What needs to be done: Using the records below, filter for lines that contain the string "coefficient" and copy them out.

Exercise materials:
monoclinic CrN₄ScY₂ [P2/m, #10] was studied in ML-r2SCAN, where its stiffness coefficient c66 equals 149.6 GPa.
cubic B₆Cs [Pm3̄m, #221] was studied in ML-r2SCAN, where its E_coh equals 5.41 eV per atom.
Within ML-r2SCAN, LiK3(NO3)4 [R32] is found to have a mh* (ab plane) of 10.4 m_e.
rhombohedral Ba₃Cu₄Ru₈Zr [R3̄m, #166] was studied in ML-r2SCAN, where its Debye temperature θD equals 237 K.
Within ML-r2SCAN+rVV10, tetragonal As₄MnRb₆Si [I4̄2m, #121] is found to have a hole effective mass along the c axis of 4.7 m_e.
monoclinic CaCuGeS₃ [C2/m, #12] was studied in ML-r2SCAN, where its Debye sound velocity vD equals 2.78 km s⁻¹.
tetragonal Hf₂IrPt₃ [P4mm, #99] was studied in ML-r2SCAN, where its total DOS at the Fermi energy equals 0.454 per eV per atom.
Within ML-r2SCAN, Ba5Mg2Zn [Pbam] is found to have a K/G of 1.91.
Within ML-r2SCAN, MgGeN2 [Cmce] is found to have an electronic band gap at the r2SCAN level without SOC of 2.82 eV.
Within ML-r2SCAN, hexagonal Ag₃Ca₂Mg₆ [P6̄2m, #189] is found to have a density of 3.34 g/cc.
Within ML-r2SCAN+rVV10, an Ag (001) coating on YF₃ (111) (remark: this method failed a lab check) is found to have a work of adhesion (capped at twice the metal surface energy) of 0.51 J m⁻².
Within ML-r2SCAN shifted to the HSE06 gap, Ba3Ca3Re2CN9 [Cm] is found to have an Abbe number Vd of 10.5.
hexagonal BaBiPd [P6₃/mmc, #194] was studied in ML-r2SCAN+rVV10, where its longitudinal speed of sound equals 3.04 km s⁻¹.
Within ML-r2SCAN+rVV10, triclinic Cl₆PuRb₂ [P1̄, #2] is found to have a stiffness coefficient c66 of 6.5 GPa.
Ra4CuAsS3 [P63/mmc] was studied in ML-r2SCAN, where its stiffness coefficient c33 equals 73 GPa.
monoclinic F₈Sc₂V [C2/c, #15] was studied in ML-r2SCAN+U shifted to the HSE06 gap, where its predicted absorption onset relative to the band gap equals 0.109 eV.
Mg2TeS [I-43d] was studied in ML-r2SCAN+rVV10, where its specific heat capacity at constant volume cV (T = 298 K) equals 0.434 kJ/(kg K).
an Ag (111) coating on Sn-terminated Ti₂SnC (0001) was studied in ML-r2SCAN+rVV10 (remark: this method failed a lab check), where its contact angle (CA) equals 60 deg.
Within ML-r2SCAN, monoclinic Mg₁₂Ni₂Pd₃Pt₄Rh₆ [Cm, #8] is found to have an ε2^inter(2 eV) of 16.6.
monoclinic Cl₈Cs₂Hg₃ [C2/m, #12] was studied in ML-r2SCAN+rVV10 shifted to the HSE06 gap, where its direct-transition absorption coefficient α(589 nm) equals 0.0 per μm.
monoclinic Na₂O₇Si₃ [C2/c, #15] was studied in ML-r2SCAN, where its E_coh equals 5.80 eV per atom.
DyPt2Sb2 [P4/nmm] was studied in ML-r2SCAN, where its reflectivity at 633 nm equals 52.0 %.
Within ML-r2SCAN, Ta2SiAs [R-3m] is found to have a Debye temperature θD of 342 K.
Zn3Ga2Pd20Au15 [I4/mmm] was studied in ML-r2SCAN, where its ε2^inter(0.75 eV) equals 41.4.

ML estimates for materials that may not exist.

Ga3Ba on amorphous HfO2; ML-r2SCAN meta-GGA (remark: a learned potential made the glass; this method failed a lab check); effective work function: 3.30 eV
ZnxCd1−xSe (x = 0.1875)/AlxGa1−xSb (x = 0.9375), pseudomorphic on InP(001); ML-HSE06 + spin-orbit coupling (remark: this method failed a lab check); Ec(Al0.9375Ga0.0625Sb) - Ec(Zn0.1875Cd0.8125Se): 0.96 eV
Ir2Al3 [Immm]; ML-r2SCAN meta-GGA; modulus of rigidity: 98 GPa
Cr (100)–ML PtSe2 interface; ML-r²SCAN+rVV10; ideal work of separation (unrelaxed): 4.15 J/m²
amorphous 61.2WO3·33.7HfO2·2La2O3·3.1SiO2; ML-r2SCAN meta-GGA (remark: a learned potential made the glass); low-frequency dielectric constant: 11.2
Ag5Au6Sb (silver gold antimonide) [Immm], (013) surface; ML-r2SCAN meta-GGA; E_surf: 0.79 J/m²
Ir (111)/HfSiO4 (101) stack; ML-r²SCAN+rVV10 with HSE06 band edges; Schottky barrier Φn: 4.51 eV
InxGa1−xSb (x = 0.4375)/AlxGa1−xSb (x = 0.1875), pseudomorphic on In0.5Al0.5Sb(001); ML-HSE06 + spin-orbit coupling (remark: this method failed a lab check); Ev(In0.4375Ga0.5625Sb) - Ev(Al0.1875Ga0.8125Sb): -0.03 eV
Rb2CdBr2F2 [I4/mmm], (213) surface, from the bulk band edges; ML-r²SCAN+rVV10; ionization energy: 6.30 eV
C4H22Cl3LaO10 [P-1]; ML-r²SCAN+rVV10; hole effective mass: 12.2 m_e
Sc2GaAlO6 (scandium gallium aluminum oxide) [Cm]; ML-r2SCAN meta-GGA; modulus of rigidity: 80 GPa
PtGe2/AlGaSb2 (110) stack; ML-r2SCAN meta-GGA; energy per unit interface area: 0.35 J/m²
Mo7Ta [R-3m], (01-12) surface; ML-r2SCAN meta-GGA; E_surf: 3.23 J/m²
Y3IrTe2 (yttrium iridium telluride) [Immm], Ir/Te site exchange, charge: 0; ML-r²SCAN+rVV10; E_f (close antisite pair): 1.87 eV
amorphous Si42Y23Zn19In16 oxide; ML-r²SCAN+rVV10 (remark: a learned potential made the glass); Young's modulus (Y): 90 GPa
GaTi4N3 (gallium titanium nitride) [P63/mmc], neutral vacancy on the Ti sublattice, Ti-rich growth conditions; ML-r2SCAN meta-GGA; formation energy: 3.47 eV
YBiSe3 (yttrium bismuth selenide) [Cmcm]; ML-r²SCAN+rVV10; direction-averaged phonon thermal conductivity of the isotopically pure crystal at 300 K from the Boltzmann transport equation with r2SCAN: 1.34 W/m·K
GaAs/In0.375Al0.0625Ga0.5625As0.125P0.875, pseudomorphic on Ge(110); ML-HSE06 + spin-orbit coupling (remark: this method failed a lab check); Ec(In0.375Al0.0625Ga0.5625As0.125P0.875) - Ec(GaAs): 0.20 eV
Mn3Mo(CrO4)6 [R3]; ML-HSE06 hybrid DFT; estimated Eg: 2.24 eV
R-3m RbTmS2(10-11) on I4/mmm Ca4As2O(001); ML-r²SCAN+rVV10 with HSE06 band edges (remark: 4f levels left out); Ev(RbTmS2) - Ev(Ca4As2O): -2.17 eV
a-Si18As10Se72; ML-r²SCAN with HSE06's shift (remark: a learned potential made the glass; this method failed a lab check); estimated Tauc-plot optical bandgap: 1.89 eV
ZnSe (100)/Ba4As2O (001) interface; ML-r²SCAN+rVV10 with HSE06 band edges; Ev(ZnSe) - Ev(Ba4As2O): -0.98 eV
ZnGaInSSe3 [P1]; ML-r²SCAN and r²SCAN+rVV10; static dielectric constant κ: 9.6
LaMgCrSnO6 [Pc]; ML-r²SCAN+U; modulus of rigidity: 87 GPa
compound & space group & case & method & remark & result \\
\hline
SrBa3P2Se & Cmcm & at 300 K & ML-r²SCAN & - & lattice thermal conductivity κ_l in the absence of isotopic disorder 1.05 W m⁻¹ K⁻¹ \\
strontium nickel fluoride SrNiF4 & I4/mcm & at 300 K & ML-r²SCAN & - & lattice thermal conductivity κ_l in the absence of isotopic disorder 3.7 W m⁻¹ K⁻¹ \\
ScNiBi(110)/Mo(100) interface & - & - & ML-r2SCAN+rVV10 & this method failed a lab check & separation work 3.12 J/m^2 \\
SnS2(0001)/SnTe(110) interface, fit 2 & - & - & ML-r2SCAN+rVV10 & this method failed a lab check & separation work 0.23 J/m^2 \\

{"compound": "Sc3RhSn5", "space_group": "P-62m", "method": "ML-DFT-r2SCAN", "ħω_p [eV]": 3.57}
{"compound": "CsHgAlTe3", "space_group": "C2/c", "system": "Al and Cs on each other's sites, charge: 0", "method": "ML-DFT-r2SCAN", "antisite pair formation energy (nearby sites) [eV]": 2.71}
{"compound": "Na2ReBr6 (sodium hexabromorhenate)", "space_group": "P-31m", "method": "ML-r2SCAN+rVV10", "shear modulus [GPa]": 8.4}
{"compound": "Ta2FeB2", "space_group": "P4/mbm", "system": "(201) surface", "method": "ML-DFT-r2SCAN", "E_surf [J/m^2]": 3.22}
{"compound": "K3NbSe4", "space_group": "Pnma", "system": "Hf on Nb's site", "method": "ML-r2SCAN+rVV10 with HSE06 band edges", "remark": "further charges may be stable", "charge-state transition level (+/0) referenced to the VBM [eV]": 0.35}
{"compound": "CsAcInSb4P", "space_group": "P21", "system": "temperature: 300", "method": "ML-DFT-r2SCAN", "direction-averaged phonon thermal conductivity of the isotopically pure crystal at 300 K from the Boltzmann transport equation with r2SCAN [W/m-K]": 0.87}
{"compound": "C2H10Sr2Ge4N2O12", "space_group": "P-1", "method": "ML-r2SCAN+rVV10", "bulk modulus B_0 [GPa]": 46.6}
{"compound": "Ni5Sc6O14", "space_group": "Pmma", "method": "ML-DFT-r2SCAN", "bulk modulus B_0 [GPa]": 173}
{"compound": "Ga3Al electrode on HfO2", "method": "ML-DFT-r2SCAN", "remark": "a learned potential made the glass", "unrelaxed work of separation [J/m^2]": 1.46}
{"compound": "Rb2Zr3CoCuTe16", "space_group": "P63mc", "method": "ML-DFT-r2SCAN", "formation energy per atom [eV atom⁻¹]": -0.65}
{"compound": "body-centered cubic Li(100)/monoclinic TiO(20-1)", "method": "ML-r2SCAN+rVV10", "remark": "this method failed a lab check", "ideal work of separation (W_sep) [J/m^2]": 1.54}
{"compound": "K7Dy2NF17", "space_group": "P21/c", "system": "interstitial F (F_i)", "method": "ML-DD-RSH-CAM", "remark": "further charges may be stable; 4f levels left out", "charge-state transition level (+/0) referenced to the VBM [eV]": 2.48}
{"compound": "Cs2C14Te3", "space_group": "P1", "method": "ML-DFT-r2SCAN", "ħω_p [eV]": 2.97}
{"compound": "CsInCl4·2H2O", "space_group": "C2/c", "method": "ML-DFT-r2SCAN", "hole effective mass [m_e]": 6.8}
{"compound": "(110)-oriented La2ZnSb4 surface", "space_group": "P-4m2", "method": "ML-r2SCAN+rVV10", "work function φ [eV]": 4.14}
{"compound": "stack of two VBr2 monolayers", "method": "ML-r2SCAN+rVV10", "remark": "this method failed a lab check", "work of adhesion (W_ad) [J/m^2]": 0.205}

Written response:
monoclinic CrN₄ScY₂ [P2/m, #10] was studied in ML-r2SCAN, where its stiffness coefficient c66 equals 149.6 GPa.
Within ML-r2SCAN+rVV10, triclinic Cl₆PuRb₂ [P1̄, #2] is found to have a stiffness coefficient c66 of 6.5 GPa.
Ra4CuAsS3 [P63/mmc] was studied in ML-r2SCAN, where its stiffness coefficient c33 equals 73 GPa.
monoclinic Cl₈Cs₂Hg₃ [C2/m, #12] was studied in ML-r2SCAN+rVV10 shifted to the HSE06 gap, where its direct-transition absorption coefficient α(589 nm) equals 0.0 per μm.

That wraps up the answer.